- [Requirement]:
Using the entries below, write out the line with "O 2.968 8.441 9.835", the line with "H 3.583 6.914 15.353", and every line in between, exactly as each is written.
*** Opening Data records ***
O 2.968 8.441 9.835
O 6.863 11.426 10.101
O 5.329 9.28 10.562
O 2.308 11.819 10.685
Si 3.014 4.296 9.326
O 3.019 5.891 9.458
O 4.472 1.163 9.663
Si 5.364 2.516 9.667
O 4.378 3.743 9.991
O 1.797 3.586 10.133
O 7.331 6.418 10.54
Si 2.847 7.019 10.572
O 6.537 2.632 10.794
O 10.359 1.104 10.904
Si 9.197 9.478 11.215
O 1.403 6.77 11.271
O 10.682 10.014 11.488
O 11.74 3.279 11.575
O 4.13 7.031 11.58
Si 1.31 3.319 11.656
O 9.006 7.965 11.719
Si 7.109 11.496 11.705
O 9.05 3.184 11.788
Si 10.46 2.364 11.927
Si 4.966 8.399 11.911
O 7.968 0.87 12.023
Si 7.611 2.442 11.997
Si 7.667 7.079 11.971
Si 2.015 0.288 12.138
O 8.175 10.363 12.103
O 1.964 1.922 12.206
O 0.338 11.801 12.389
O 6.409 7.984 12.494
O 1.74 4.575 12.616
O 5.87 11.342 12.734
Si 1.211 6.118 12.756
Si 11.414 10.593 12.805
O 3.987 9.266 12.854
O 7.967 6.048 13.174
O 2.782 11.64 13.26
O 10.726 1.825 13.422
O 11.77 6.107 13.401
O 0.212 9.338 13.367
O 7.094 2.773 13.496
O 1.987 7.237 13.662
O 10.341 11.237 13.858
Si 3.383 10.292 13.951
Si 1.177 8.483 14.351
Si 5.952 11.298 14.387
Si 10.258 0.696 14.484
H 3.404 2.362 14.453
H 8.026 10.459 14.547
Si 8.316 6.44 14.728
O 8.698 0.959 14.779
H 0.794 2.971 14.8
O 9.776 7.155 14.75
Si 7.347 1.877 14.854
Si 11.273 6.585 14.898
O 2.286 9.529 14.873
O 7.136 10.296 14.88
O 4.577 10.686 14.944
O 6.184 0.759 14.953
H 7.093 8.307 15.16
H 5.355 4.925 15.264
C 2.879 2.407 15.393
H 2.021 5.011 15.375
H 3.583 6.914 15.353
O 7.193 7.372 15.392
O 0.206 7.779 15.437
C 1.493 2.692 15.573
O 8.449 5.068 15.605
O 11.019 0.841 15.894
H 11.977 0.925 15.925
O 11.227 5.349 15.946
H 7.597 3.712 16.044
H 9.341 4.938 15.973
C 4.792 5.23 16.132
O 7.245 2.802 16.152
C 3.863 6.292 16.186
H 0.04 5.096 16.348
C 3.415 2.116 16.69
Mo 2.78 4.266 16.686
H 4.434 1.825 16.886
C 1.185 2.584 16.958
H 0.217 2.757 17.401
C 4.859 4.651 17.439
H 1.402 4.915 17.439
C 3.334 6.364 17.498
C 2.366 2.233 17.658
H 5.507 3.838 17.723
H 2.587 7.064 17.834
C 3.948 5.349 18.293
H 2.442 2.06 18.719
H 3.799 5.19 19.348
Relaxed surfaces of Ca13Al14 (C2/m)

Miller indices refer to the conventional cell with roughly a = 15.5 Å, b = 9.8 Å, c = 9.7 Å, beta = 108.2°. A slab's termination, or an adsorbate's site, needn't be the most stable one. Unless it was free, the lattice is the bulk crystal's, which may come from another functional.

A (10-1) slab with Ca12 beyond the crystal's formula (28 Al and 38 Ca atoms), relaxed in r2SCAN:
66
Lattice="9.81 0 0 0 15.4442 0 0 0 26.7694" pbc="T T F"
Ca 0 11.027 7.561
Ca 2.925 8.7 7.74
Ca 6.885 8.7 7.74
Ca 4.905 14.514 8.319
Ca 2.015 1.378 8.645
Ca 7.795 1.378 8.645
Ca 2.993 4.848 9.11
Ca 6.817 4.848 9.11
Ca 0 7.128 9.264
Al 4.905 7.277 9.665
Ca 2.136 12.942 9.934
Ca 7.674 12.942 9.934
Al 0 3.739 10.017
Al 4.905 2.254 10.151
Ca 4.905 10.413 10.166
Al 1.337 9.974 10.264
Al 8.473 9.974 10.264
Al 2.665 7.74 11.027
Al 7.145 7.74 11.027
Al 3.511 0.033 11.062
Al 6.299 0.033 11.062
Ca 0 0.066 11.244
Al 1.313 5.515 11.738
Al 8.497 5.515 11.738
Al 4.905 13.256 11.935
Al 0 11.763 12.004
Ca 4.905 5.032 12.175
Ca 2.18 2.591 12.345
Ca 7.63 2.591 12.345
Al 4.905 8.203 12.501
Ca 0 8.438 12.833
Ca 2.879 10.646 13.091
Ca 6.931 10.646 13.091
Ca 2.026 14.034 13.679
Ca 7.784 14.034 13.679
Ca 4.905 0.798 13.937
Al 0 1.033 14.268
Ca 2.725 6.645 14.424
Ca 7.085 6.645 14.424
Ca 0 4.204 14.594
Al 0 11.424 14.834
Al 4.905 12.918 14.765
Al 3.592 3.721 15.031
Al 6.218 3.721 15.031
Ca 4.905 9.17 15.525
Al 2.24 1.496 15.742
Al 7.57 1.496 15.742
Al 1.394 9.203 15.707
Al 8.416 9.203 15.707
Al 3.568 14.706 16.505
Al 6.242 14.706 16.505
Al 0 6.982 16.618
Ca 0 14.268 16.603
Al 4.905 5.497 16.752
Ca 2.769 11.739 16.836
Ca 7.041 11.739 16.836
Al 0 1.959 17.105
*** Closing Data records ***
*** Opening Data records ***
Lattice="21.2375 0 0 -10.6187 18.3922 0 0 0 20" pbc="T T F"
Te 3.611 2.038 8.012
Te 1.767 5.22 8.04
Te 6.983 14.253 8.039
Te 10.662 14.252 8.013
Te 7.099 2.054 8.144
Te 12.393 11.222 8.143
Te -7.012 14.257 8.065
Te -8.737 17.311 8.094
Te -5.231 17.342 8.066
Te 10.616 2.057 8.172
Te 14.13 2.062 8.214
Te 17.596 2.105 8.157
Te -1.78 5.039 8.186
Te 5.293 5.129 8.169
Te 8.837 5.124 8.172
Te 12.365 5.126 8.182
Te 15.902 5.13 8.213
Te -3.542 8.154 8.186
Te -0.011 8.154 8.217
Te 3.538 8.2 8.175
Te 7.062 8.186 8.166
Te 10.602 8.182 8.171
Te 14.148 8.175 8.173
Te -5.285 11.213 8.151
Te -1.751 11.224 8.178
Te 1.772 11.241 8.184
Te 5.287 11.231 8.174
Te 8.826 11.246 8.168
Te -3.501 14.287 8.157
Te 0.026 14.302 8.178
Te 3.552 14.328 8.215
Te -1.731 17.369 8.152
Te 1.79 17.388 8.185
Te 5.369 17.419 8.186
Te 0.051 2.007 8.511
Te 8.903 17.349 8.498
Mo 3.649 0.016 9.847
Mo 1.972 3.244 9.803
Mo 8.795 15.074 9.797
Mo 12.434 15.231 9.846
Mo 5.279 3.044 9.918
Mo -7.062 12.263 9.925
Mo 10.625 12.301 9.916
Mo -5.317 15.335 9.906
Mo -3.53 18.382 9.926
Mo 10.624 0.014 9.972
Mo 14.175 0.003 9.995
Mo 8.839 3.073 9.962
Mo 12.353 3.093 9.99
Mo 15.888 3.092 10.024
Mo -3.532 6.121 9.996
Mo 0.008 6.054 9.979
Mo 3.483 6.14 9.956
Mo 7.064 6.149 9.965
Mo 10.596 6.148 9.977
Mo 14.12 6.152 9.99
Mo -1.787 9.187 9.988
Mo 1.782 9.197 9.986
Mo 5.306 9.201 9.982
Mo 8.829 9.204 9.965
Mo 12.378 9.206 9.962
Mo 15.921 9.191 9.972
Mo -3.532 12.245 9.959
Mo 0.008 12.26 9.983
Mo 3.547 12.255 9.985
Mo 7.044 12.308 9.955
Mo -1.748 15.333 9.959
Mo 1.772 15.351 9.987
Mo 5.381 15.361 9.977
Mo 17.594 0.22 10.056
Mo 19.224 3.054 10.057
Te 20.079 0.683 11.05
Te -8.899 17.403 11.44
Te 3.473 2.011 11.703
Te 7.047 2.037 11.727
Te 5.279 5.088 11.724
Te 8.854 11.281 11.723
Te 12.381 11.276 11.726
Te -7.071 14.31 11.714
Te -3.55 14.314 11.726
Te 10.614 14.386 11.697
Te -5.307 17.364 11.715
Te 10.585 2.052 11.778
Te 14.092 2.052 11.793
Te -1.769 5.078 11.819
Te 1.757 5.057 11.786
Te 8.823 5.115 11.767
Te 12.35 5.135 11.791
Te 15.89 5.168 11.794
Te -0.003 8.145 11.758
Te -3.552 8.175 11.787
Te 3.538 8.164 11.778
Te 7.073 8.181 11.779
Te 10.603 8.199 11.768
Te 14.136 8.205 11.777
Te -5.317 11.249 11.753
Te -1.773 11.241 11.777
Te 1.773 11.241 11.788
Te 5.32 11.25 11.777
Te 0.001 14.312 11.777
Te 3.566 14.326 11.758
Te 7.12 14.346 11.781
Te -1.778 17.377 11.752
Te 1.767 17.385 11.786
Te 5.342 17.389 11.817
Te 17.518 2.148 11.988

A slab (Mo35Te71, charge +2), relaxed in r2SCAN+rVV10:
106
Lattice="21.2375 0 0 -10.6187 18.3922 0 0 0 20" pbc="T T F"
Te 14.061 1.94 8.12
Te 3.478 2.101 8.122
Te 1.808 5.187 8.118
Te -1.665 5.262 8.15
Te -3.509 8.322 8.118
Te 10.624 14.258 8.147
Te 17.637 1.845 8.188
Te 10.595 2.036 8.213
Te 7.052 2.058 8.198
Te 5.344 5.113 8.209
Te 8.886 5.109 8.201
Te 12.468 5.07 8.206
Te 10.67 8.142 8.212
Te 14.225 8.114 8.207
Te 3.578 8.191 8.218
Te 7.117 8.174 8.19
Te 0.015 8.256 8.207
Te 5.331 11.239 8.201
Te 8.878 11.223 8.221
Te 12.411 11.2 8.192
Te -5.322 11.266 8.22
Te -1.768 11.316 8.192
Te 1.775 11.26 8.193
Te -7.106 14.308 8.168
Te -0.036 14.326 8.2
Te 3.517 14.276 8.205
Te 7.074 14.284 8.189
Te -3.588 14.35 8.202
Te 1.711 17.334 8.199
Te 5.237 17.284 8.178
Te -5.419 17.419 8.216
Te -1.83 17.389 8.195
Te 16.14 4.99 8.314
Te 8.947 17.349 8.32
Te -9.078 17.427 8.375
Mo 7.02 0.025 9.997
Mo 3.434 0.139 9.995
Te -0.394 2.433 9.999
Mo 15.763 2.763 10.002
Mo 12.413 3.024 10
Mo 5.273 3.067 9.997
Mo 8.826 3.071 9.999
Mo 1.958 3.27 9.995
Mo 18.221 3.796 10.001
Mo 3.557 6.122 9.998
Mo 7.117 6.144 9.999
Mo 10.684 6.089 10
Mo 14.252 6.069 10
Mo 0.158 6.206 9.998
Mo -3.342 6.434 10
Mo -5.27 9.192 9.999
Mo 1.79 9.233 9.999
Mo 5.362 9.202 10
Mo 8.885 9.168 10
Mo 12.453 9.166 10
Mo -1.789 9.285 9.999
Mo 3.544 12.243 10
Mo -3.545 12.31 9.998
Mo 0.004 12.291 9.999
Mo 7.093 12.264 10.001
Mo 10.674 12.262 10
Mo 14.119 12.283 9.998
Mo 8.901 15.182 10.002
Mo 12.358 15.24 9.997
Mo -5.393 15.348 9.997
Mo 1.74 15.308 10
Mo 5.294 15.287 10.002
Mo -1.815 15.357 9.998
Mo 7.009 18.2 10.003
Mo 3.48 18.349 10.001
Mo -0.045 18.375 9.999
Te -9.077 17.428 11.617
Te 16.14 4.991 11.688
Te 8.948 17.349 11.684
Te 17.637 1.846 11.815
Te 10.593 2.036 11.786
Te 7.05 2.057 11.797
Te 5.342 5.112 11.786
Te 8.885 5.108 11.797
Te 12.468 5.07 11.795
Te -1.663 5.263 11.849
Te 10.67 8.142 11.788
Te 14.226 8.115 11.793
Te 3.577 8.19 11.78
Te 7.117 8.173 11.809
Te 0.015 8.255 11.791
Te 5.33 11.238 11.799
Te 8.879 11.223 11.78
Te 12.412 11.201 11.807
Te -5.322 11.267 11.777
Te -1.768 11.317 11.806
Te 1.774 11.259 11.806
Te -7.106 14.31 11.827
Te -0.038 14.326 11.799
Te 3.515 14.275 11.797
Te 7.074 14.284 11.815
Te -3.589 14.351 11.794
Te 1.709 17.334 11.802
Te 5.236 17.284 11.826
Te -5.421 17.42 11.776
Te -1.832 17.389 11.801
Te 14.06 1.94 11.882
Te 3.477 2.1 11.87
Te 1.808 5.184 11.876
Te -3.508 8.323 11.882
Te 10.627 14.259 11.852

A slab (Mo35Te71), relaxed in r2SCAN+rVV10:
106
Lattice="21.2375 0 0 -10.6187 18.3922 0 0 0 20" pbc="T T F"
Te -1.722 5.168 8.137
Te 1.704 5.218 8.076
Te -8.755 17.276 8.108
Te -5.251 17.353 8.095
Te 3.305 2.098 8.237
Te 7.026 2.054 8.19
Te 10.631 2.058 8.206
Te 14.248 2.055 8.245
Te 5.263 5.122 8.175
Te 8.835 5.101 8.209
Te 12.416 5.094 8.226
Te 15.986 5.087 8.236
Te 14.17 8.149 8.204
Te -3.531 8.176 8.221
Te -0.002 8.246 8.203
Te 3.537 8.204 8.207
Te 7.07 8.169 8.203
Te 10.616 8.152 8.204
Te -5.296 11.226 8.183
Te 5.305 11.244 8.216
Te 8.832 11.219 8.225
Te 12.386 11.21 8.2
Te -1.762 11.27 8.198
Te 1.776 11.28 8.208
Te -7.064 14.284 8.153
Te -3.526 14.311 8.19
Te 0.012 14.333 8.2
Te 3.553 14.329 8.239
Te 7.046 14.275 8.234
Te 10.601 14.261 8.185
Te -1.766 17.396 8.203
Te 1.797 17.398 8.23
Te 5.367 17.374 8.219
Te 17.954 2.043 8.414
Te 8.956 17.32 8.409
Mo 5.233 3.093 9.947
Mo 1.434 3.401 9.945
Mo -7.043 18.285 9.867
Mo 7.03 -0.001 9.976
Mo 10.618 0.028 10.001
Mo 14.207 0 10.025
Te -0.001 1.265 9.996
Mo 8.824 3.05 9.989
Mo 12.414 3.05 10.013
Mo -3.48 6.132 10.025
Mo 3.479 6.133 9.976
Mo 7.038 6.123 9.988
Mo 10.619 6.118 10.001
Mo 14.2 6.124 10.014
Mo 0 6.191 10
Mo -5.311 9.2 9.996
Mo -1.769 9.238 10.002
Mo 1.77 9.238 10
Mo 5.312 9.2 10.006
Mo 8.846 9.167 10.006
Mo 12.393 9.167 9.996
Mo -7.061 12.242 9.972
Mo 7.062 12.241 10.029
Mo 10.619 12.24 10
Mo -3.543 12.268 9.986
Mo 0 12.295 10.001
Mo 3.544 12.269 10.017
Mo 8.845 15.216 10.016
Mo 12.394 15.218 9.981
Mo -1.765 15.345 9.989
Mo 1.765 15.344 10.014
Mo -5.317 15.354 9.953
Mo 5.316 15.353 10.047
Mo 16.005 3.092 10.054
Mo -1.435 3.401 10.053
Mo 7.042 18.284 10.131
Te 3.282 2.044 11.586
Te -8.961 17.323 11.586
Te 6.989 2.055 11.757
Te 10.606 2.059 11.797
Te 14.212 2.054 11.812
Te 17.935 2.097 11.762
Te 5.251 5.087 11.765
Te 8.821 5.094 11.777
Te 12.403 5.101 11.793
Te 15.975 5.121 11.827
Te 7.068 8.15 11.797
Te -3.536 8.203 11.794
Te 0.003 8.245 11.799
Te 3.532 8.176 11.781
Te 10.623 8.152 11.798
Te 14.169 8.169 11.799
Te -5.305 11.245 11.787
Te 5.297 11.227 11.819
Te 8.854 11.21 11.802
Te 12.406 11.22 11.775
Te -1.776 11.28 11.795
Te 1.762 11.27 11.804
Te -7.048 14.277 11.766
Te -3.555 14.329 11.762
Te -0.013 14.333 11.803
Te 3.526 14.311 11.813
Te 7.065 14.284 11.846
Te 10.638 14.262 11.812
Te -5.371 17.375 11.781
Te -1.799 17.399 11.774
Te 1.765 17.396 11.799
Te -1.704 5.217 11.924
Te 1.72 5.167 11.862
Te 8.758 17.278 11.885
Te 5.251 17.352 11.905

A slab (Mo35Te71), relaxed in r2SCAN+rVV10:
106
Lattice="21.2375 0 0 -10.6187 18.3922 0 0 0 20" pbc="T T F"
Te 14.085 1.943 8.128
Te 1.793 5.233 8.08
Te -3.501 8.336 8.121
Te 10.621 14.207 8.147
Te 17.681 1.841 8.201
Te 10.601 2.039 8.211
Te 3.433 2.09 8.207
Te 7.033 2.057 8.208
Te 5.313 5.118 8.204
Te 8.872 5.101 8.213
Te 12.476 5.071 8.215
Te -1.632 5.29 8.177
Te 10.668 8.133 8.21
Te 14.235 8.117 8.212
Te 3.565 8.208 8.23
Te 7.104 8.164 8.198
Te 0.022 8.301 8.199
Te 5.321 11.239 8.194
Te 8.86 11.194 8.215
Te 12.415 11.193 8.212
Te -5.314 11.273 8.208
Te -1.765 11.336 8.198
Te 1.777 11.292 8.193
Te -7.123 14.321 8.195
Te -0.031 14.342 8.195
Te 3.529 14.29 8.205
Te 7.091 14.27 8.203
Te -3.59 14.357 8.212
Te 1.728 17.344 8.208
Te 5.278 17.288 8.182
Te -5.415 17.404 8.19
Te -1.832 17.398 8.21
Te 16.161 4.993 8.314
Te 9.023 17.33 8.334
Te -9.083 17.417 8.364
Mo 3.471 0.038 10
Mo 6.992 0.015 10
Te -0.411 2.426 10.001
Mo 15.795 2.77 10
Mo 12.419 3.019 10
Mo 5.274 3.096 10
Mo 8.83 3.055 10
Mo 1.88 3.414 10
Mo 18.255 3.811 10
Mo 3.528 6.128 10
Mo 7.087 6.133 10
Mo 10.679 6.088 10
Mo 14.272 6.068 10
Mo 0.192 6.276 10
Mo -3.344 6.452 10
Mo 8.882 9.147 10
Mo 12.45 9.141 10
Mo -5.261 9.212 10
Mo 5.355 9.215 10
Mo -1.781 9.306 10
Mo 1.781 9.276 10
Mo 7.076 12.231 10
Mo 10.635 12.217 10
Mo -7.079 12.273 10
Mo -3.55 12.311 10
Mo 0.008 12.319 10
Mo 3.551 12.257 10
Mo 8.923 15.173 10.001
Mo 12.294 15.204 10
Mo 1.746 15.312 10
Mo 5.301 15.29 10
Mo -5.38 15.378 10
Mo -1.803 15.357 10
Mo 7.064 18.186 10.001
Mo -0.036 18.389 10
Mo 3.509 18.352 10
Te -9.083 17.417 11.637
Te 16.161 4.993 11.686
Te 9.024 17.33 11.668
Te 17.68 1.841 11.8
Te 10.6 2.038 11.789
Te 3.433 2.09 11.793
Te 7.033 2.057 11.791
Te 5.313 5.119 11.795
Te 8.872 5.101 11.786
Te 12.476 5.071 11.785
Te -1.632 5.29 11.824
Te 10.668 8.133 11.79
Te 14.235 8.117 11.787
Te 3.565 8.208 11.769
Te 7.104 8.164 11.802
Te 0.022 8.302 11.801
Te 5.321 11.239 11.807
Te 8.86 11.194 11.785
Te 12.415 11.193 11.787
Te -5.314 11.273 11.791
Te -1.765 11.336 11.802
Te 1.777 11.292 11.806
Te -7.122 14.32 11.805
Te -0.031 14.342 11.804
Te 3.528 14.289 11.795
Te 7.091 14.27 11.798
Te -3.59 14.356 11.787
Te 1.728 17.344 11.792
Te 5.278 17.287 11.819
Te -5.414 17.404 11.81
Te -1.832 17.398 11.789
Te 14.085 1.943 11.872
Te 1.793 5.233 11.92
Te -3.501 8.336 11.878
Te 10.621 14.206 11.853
*** Closing Data records ***
*** Opening Data records ***
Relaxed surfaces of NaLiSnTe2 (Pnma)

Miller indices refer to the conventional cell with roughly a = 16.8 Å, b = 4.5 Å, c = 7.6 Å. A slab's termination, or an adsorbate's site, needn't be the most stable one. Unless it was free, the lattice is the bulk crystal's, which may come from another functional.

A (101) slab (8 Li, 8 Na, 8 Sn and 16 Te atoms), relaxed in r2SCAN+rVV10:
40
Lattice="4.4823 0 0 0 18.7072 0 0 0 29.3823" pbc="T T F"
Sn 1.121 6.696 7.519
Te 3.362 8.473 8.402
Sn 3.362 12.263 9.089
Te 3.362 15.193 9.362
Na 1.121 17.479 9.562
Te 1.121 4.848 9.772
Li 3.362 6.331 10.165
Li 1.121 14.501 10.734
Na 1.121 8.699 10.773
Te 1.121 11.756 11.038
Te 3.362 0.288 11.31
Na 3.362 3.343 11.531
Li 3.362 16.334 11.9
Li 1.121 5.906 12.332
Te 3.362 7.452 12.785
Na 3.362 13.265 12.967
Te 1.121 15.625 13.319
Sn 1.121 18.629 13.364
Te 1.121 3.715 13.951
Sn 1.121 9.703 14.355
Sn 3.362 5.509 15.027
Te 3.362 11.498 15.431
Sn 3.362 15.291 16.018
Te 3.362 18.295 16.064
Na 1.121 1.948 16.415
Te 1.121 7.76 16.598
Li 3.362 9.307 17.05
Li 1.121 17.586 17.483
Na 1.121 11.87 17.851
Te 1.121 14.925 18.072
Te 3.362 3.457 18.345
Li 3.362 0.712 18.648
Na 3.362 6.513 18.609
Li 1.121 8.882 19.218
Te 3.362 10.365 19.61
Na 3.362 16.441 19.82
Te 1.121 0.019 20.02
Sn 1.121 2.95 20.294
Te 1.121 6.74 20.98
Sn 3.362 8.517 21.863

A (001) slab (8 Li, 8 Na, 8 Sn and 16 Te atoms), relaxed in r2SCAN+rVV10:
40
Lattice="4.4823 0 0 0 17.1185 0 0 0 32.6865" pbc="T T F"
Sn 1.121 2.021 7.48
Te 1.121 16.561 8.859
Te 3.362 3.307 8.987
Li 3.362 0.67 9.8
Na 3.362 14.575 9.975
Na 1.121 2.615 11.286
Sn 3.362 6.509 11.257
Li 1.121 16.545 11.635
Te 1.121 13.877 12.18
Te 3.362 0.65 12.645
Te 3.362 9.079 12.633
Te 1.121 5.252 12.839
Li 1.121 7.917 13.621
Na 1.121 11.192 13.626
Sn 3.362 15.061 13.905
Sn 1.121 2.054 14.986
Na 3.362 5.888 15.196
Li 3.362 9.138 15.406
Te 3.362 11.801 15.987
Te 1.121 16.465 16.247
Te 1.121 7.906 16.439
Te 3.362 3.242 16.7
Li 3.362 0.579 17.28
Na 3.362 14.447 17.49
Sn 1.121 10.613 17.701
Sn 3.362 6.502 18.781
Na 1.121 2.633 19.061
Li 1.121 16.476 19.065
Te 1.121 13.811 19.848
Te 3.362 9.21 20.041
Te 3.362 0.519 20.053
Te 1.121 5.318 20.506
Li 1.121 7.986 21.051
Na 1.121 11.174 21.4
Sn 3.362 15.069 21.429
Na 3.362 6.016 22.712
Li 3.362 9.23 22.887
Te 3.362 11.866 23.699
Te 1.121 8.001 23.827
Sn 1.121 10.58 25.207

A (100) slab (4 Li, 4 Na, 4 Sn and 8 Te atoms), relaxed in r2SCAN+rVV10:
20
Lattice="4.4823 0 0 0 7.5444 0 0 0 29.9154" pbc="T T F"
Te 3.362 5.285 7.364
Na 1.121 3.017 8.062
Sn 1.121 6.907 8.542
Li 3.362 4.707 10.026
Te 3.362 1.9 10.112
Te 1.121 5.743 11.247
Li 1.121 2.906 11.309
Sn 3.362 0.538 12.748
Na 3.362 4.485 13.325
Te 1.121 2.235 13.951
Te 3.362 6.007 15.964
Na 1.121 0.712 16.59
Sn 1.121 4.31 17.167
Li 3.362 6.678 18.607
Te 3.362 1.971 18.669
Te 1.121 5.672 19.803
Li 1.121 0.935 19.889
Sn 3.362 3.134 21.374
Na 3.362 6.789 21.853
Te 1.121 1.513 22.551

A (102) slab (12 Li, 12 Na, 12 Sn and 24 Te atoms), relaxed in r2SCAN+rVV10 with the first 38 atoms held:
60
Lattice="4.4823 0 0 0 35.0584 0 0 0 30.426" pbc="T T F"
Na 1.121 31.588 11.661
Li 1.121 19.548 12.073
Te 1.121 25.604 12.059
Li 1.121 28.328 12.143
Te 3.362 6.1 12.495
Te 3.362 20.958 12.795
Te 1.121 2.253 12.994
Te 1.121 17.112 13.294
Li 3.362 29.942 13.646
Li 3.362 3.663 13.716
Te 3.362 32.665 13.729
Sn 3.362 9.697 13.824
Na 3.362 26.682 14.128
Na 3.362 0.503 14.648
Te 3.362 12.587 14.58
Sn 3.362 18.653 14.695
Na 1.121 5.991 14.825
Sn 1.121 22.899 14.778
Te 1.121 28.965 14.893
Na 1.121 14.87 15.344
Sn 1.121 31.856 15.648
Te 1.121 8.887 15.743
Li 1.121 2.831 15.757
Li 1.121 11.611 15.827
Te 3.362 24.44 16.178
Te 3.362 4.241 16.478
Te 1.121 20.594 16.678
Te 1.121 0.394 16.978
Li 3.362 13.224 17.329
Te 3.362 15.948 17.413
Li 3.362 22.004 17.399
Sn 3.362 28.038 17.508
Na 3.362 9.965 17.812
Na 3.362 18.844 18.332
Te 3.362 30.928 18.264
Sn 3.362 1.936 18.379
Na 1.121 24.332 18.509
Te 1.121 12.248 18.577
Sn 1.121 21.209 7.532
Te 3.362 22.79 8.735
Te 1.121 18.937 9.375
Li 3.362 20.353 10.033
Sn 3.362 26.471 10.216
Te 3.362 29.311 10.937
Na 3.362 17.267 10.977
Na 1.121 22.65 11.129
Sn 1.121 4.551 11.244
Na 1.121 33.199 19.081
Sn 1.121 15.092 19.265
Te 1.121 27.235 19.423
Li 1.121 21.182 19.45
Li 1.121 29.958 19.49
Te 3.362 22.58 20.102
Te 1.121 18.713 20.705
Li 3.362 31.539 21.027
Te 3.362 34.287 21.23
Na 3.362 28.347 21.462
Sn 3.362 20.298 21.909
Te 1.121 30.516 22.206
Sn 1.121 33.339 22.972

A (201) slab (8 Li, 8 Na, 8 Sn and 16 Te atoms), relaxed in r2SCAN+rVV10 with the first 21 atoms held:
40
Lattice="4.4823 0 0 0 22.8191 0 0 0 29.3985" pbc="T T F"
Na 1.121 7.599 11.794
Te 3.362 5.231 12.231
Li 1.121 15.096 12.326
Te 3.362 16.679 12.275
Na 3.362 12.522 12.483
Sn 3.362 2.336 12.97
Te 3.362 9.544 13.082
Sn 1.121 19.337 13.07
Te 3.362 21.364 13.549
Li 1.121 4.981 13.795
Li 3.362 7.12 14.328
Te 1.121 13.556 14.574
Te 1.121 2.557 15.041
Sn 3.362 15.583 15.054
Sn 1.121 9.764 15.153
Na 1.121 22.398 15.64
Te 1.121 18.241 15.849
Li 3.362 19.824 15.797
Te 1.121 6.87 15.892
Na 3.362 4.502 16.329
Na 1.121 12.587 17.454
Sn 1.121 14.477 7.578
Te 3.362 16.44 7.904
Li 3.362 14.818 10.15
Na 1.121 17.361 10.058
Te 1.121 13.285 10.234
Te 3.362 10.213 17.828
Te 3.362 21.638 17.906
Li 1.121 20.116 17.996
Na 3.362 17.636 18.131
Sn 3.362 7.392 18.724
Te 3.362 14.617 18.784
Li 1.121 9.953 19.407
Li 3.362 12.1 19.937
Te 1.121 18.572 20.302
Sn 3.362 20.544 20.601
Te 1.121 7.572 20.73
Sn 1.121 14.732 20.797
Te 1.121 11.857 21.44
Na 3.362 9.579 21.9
*** Closing Data records ***
- [Answer for the task]:
O 2.968 8.441 9.835
O 6.863 11.426 10.101
O 5.329 9.28 10.562
O 2.308 11.819 10.685
Si 3.014 4.296 9.326
O 3.019 5.891 9.458
O 4.472 1.163 9.663
Si 5.364 2.516 9.667
O 4.378 3.743 9.991
O 1.797 3.586 10.133
O 7.331 6.418 10.54
Si 2.847 7.019 10.572
O 6.537 2.632 10.794
O 10.359 1.104 10.904
Si 9.197 9.478 11.215
O 1.403 6.77 11.271
O 10.682 10.014 11.488
O 11.74 3.279 11.575
O 4.13 7.031 11.58
Si 1.31 3.319 11.656
O 9.006 7.965 11.719
Si 7.109 11.496 11.705
O 9.05 3.184 11.788
Si 10.46 2.364 11.927
Si 4.966 8.399 11.911
O 7.968 0.87 12.023
Si 7.611 2.442 11.997
Si 7.667 7.079 11.971
Si 2.015 0.288 12.138
O 8.175 10.363 12.103
O 1.964 1.922 12.206
O 0.338 11.801 12.389
O 6.409 7.984 12.494
O 1.74 4.575 12.616
O 5.87 11.342 12.734
Si 1.211 6.118 12.756
Si 11.414 10.593 12.805
O 3.987 9.266 12.854
O 7.967 6.048 13.174
O 2.782 11.64 13.26
O 10.726 1.825 13.422
O 11.77 6.107 13.401
O 0.212 9.338 13.367
O 7.094 2.773 13.496
O 1.987 7.237 13.662
O 10.341 11.237 13.858
Si 3.383 10.292 13.951
Si 1.177 8.483 14.351
Si 5.952 11.298 14.387
Si 10.258 0.696 14.484
H 3.404 2.362 14.453
H 8.026 10.459 14.547
Si 8.316 6.44 14.728
O 8.698 0.959 14.779
H 0.794 2.971 14.8
O 9.776 7.155 14.75
Si 7.347 1.877 14.854
Si 11.273 6.585 14.898
O 2.286 9.529 14.873
O 7.136 10.296 14.88
O 4.577 10.686 14.944
O 6.184 0.759 14.953
H 7.093 8.307 15.16
H 5.355 4.925 15.264
C 2.879 2.407 15.393
H 2.021 5.011 15.375
H 3.583 6.914 15.353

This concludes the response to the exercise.